-- Exercise prompt --
From the entries below, please output exactly the lines starting at the one containing "LaZr2Si (P42/n, no." and ending at the one containing "GeNb2O7 (I4/mcm, no.", both included.

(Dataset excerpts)
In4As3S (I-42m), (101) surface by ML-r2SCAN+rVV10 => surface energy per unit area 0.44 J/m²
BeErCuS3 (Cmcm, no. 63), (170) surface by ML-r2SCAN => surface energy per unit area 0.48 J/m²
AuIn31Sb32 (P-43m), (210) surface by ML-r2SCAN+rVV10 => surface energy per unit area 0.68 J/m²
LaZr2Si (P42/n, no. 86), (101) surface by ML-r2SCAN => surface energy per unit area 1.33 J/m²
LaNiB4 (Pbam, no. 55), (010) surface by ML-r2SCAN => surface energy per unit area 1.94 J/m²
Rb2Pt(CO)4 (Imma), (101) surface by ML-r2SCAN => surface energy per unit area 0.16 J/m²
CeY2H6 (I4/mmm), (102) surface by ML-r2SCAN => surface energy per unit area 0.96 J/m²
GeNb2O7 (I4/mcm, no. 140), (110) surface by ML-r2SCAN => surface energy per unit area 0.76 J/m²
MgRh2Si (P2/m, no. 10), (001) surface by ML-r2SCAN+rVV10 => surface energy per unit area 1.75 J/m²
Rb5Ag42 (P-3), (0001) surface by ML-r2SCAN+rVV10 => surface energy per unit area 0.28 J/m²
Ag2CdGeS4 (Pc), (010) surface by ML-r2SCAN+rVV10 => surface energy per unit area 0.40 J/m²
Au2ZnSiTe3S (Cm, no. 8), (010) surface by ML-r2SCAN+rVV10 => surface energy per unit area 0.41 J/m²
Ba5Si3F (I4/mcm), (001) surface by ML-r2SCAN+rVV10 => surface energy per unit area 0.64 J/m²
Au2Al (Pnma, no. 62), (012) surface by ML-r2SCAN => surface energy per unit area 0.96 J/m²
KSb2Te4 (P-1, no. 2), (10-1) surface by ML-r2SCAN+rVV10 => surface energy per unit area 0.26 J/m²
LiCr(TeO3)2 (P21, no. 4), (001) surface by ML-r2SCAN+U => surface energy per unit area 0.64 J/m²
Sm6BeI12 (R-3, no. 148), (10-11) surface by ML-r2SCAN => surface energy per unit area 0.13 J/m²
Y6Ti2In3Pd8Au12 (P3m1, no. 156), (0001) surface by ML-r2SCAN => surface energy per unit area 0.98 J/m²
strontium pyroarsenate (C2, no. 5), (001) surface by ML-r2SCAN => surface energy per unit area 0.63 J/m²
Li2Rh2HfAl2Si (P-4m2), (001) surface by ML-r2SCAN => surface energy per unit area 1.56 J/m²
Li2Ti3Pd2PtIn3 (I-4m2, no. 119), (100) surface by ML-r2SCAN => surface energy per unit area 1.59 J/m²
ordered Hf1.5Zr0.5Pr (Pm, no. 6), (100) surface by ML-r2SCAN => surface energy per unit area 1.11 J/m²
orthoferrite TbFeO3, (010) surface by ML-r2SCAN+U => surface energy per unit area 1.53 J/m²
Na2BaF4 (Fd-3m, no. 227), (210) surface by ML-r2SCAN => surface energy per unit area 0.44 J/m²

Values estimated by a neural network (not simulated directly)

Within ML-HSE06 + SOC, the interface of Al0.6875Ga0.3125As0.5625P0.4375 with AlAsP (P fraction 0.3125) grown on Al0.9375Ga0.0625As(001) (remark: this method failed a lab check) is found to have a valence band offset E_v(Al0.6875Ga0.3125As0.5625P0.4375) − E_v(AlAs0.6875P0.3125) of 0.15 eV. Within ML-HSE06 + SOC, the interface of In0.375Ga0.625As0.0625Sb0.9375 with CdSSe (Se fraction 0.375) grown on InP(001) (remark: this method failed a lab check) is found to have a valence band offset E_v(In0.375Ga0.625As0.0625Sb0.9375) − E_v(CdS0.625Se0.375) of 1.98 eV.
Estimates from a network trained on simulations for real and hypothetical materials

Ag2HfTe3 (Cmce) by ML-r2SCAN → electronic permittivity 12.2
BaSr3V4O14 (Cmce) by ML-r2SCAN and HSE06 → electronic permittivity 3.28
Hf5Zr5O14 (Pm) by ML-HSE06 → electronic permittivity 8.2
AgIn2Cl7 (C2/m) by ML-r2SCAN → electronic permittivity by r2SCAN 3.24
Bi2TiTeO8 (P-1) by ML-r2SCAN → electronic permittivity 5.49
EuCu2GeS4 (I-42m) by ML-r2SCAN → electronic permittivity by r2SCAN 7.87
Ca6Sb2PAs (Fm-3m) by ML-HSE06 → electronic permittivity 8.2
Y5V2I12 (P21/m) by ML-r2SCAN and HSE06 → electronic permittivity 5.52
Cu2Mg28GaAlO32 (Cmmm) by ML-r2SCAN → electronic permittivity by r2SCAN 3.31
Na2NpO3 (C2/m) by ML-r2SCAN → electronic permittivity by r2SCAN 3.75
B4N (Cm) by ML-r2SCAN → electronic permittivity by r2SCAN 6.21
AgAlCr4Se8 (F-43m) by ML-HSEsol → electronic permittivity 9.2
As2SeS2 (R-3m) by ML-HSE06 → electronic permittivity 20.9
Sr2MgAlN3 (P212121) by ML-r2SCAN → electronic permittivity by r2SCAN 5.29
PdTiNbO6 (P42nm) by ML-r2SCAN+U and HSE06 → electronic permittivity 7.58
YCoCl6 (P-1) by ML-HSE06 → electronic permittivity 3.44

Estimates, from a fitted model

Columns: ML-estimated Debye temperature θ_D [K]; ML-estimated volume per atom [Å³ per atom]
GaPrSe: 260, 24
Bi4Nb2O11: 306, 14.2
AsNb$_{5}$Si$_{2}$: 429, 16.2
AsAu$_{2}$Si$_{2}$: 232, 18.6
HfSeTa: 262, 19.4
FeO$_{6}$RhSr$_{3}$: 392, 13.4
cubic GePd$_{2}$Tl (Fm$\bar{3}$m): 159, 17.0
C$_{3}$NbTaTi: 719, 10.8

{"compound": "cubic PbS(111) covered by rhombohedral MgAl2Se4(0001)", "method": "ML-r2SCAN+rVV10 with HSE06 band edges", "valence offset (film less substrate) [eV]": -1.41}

-- Finished exercise --
LaZr2Si (P42/n, no. 86), (101) surface by ML-r2SCAN => surface energy per unit area 1.33 J/m²
LaNiB4 (Pbam, no. 55), (010) surface by ML-r2SCAN => surface energy per unit area 1.94 J/m²
Rb2Pt(CO)4 (Imma), (101) surface by ML-r2SCAN => surface energy per unit area 0.16 J/m²
CeY2H6 (I4/mmm), (102) surface by ML-r2SCAN => surface energy per unit area 0.96 J/m²
GeNb2O7 (I4/mcm, no. 140), (110) surface by ML-r2SCAN => surface energy per unit area 0.76 J/m²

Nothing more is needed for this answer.